> _WHAT YOU ARE ASKED TO DO_: The response must contain every line below in which "this" appears.

> _DATA PROVIDED_:
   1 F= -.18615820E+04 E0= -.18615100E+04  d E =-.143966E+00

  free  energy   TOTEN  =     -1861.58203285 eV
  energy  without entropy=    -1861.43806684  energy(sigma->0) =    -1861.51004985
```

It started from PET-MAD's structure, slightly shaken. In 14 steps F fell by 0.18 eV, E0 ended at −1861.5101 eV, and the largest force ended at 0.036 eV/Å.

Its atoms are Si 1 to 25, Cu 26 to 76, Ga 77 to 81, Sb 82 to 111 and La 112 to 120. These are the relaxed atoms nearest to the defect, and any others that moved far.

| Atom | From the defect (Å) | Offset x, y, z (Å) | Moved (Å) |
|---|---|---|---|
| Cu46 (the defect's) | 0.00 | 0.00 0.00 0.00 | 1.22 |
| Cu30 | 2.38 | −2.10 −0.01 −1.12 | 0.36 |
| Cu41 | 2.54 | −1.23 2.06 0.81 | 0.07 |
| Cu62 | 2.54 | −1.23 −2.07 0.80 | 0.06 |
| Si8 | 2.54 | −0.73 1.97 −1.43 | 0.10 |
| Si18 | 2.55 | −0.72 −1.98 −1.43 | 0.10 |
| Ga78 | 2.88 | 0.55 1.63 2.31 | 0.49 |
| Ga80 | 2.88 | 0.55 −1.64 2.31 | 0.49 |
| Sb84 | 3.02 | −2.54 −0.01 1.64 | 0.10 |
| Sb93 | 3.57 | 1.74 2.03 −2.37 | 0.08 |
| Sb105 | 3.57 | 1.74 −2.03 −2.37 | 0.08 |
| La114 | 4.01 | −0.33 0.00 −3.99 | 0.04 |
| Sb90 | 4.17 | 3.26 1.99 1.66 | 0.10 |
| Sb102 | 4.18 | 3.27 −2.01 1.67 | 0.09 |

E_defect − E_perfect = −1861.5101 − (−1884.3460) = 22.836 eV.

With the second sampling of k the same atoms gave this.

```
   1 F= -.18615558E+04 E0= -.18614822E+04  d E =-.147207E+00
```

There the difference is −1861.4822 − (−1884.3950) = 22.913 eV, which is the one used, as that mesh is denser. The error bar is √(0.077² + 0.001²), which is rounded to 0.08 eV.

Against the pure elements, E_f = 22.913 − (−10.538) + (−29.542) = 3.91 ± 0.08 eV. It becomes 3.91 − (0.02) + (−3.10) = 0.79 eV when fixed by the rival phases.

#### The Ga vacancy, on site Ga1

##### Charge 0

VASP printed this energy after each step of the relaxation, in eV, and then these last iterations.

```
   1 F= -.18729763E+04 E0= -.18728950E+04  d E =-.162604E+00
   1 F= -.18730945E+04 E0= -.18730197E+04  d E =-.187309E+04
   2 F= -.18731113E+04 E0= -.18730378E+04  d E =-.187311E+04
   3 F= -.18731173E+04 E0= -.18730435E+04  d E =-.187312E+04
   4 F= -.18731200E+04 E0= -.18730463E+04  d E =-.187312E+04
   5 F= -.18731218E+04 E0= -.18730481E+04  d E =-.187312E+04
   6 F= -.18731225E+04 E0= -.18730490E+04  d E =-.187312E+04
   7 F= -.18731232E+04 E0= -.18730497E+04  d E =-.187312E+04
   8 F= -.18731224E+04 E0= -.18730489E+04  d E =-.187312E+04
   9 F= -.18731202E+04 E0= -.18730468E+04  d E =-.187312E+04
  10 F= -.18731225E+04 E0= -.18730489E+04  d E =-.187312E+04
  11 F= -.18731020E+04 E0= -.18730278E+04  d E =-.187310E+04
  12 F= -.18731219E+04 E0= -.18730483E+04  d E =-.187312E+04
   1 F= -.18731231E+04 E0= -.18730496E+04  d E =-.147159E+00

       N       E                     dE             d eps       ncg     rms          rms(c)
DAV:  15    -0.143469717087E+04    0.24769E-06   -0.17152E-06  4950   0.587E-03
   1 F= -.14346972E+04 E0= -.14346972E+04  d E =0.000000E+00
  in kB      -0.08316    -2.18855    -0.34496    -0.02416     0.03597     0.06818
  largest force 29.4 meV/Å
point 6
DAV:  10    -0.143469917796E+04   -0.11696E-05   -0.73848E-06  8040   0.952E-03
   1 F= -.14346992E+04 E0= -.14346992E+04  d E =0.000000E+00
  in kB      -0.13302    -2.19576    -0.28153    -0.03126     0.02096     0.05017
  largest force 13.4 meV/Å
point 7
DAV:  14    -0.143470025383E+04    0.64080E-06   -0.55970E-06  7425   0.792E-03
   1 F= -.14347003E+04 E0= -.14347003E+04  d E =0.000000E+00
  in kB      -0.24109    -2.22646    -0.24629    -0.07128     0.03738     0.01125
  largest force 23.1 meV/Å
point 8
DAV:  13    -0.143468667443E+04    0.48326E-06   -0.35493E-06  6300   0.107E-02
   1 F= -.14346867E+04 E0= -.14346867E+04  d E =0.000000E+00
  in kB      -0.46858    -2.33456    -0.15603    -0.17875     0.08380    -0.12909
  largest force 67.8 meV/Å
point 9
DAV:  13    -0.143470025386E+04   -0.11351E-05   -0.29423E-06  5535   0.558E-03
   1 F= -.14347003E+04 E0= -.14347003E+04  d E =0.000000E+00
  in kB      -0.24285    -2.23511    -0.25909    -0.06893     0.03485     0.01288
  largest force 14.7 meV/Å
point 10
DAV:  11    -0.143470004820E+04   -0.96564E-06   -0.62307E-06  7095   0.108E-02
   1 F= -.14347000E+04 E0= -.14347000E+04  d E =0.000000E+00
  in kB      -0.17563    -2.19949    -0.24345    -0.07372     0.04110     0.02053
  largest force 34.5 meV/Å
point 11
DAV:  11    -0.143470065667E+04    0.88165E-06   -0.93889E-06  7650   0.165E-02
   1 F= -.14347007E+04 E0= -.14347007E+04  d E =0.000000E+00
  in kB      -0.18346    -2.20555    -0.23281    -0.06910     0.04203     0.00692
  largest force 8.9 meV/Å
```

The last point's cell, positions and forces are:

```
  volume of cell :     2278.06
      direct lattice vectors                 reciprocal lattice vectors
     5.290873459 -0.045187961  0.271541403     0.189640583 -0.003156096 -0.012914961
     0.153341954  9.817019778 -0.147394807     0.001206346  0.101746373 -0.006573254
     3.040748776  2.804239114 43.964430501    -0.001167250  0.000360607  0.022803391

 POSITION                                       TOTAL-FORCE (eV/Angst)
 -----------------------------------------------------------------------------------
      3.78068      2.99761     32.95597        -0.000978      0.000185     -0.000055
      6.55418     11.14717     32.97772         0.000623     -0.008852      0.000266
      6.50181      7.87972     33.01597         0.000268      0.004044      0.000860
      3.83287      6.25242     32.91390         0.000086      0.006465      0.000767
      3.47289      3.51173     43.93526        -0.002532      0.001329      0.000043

* * *

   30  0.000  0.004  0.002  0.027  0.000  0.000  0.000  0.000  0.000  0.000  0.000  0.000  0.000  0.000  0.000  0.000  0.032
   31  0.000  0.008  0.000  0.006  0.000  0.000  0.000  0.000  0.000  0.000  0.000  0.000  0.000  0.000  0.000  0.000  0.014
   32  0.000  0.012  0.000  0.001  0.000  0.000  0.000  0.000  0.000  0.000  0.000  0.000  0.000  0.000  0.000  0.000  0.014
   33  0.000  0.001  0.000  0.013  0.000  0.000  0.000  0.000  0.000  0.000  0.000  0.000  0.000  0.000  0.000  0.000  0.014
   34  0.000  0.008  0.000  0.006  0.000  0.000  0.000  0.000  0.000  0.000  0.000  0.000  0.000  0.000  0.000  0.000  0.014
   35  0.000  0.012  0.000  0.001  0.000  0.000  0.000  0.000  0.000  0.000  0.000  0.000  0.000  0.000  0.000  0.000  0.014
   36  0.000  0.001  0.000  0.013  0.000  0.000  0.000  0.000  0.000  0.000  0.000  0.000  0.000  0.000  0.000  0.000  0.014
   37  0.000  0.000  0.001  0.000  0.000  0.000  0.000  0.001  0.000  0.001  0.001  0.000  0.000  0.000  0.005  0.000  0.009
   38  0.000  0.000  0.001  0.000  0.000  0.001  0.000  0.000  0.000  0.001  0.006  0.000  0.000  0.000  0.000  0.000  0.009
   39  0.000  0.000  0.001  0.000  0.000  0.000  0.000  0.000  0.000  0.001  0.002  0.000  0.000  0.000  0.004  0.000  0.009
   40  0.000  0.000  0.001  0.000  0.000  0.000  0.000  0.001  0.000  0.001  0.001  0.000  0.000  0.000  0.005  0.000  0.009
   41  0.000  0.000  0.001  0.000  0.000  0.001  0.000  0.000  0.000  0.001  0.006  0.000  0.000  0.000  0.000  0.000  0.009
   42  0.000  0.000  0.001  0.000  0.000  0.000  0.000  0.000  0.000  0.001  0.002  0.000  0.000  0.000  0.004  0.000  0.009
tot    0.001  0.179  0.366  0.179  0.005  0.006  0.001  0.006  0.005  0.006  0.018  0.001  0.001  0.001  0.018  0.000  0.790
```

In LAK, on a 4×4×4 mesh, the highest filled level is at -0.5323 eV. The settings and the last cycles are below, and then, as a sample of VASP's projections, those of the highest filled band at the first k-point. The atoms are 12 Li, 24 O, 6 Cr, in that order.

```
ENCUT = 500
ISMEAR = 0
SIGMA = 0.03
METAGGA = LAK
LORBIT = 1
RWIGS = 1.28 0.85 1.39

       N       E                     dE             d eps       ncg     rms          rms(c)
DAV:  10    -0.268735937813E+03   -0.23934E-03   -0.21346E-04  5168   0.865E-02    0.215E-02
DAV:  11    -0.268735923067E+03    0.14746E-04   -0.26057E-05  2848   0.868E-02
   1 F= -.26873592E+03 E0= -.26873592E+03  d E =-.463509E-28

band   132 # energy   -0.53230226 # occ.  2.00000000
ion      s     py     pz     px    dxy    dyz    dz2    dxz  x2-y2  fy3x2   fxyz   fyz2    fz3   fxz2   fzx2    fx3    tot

> _ANSWER SECTION_:
With the second sampling of k the same atoms gave this.
VASP printed this energy after each step of the relaxation, in eV, and then these last iterations.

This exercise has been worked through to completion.